Problem to solve. In the listing below, find each line holding "Answer" and copy it.

Extracted entries.
=======

Task: estimate the ML-r2SCAN+rVV10 result for C2InSb in P-3.
Answer: bulk modulus B0 61 GPa

Task: estimate the ML-DFT (r2SCAN) result for AuFLaRu in Immm.
Answer: bulk modulus B0 106 GPa

Q: What does ML-r2SCAN+rVV10 give for Rb4Ce3NpS8 in C2?
A: The bulk modulus B0 is 42 GPa.

Task: estimate the ML-r2SCAN+rVV10 result for LuN2NaSn in P6_3mc.
Answer: bulk modulus B0 71 GPa

Q: What does ML-DFT (r2SCAN) give for La2RhZn in P42_12?
A: The bulk modulus B0 is 60 GPa.

Task: estimate the ML-r2SCAN+rVV10 result for Sr2GaSnN in P21/m.
Answer: bulk modulus B0 49 GPa

Q: What does ML-DFT (r2SCAN) give for LaO2Tl in R-3m?
A: The bulk modulus B0 is 74 GPa.

Q: What does ML-DFT (r2SCAN) give for Hg2NiRu2Si in Cmcm?
A: The bulk modulus B0 is 114 GPa.

Q: What does ML-DFT (r2SCAN) give for AgNO3 in R3c?
A: The bulk modulus B0 is 37 GPa.

Task: estimate the ML-DFT (r2SCAN) result for CdZrTa2O8 in P-1.
Answer: bulk modulus B0 173 GPa

Q: What does ML-DFT (r2SCAN) give for Sb6Sr5Zr2 in Pbam?
A: The bulk modulus B0 is 38 GPa.

Task: estimate the ML-DFT-PBEsol result for AgCoLiNaTi4 in P6_3mc.
Answer: bulk modulus B0 66 GPa

Q: What does ML-r2SCAN+U give for CrMgO6Y2 in P-1?
A: The bulk modulus B0 is 169 GPa.

Q: What does ML-DFT (r2SCAN) give for Ac2Ir2O7 in Fd-3m?
A: The bulk modulus B0 is 186 GPa.

Task: estimate the ML-r2SCAN+U+rVV10 result for C4H20MnAs2O10Se2 in P-1.
Answer: bulk modulus B0 20 GPa

Q: What does ML-DFT (r2SCAN) give for Ir2Pt5Sn7Ta6 in P1?
A: The bulk modulus B0 is 171 GPa.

=======

Finished task.
Answer: bulk modulus B0 61 GPa
Answer: bulk modulus B0 106 GPa
Answer: bulk modulus B0 71 GPa
Answer: bulk modulus B0 49 GPa
Answer: bulk modulus B0 173 GPa
Answer: bulk modulus B0 66 GPa
Answer: bulk modulus B0 20 GPa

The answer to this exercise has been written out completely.